State how many lines of the entries hold the string "mean". Reply with the number alone.

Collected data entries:
————

First-principles data

Calculations on monoclinic La<sub>4</sub>PdS<sub>7</sub> (C2/m) with r2SCAN meta-GGA yield an electrons per atom (filled shells, La 5d) of 1.7, an electrons per atom (filled shells, La 4f) of 0.2, a band centre from the Fermi level (filled shells, La 4f) of -1.28 eV, an electrons per atom (filled shells, Pd 4d) of 8.9, a band centre from the Fermi level (filled shells, Pd 4d) of -2.49 eV and an electrons per atom (filled shells, S 3p) of 4.7.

Computed values

Task: estimate the GGA-PBEsol result for Cu$_2$CN$_2$ in I4/mmm, No. 139 (-1.5% biaxial strain in the (100) plane).
Answer: energy relative to the unstrained cell 3.196 meV/atom and mean in-plane stress, positive in tension -2.716 GPa

Task: estimate the GFN1-xTB (tight binding) result for InGa2N3 in Cm (+2% biaxial strain in the (100) plane, other dimensions held).
Answer: energy relative to the unstrained cell 7.501 meV/atom and mean in-plane stress, positive in tension 4.020 GPa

————

### ANSWER FOR THIS EXERCISE
2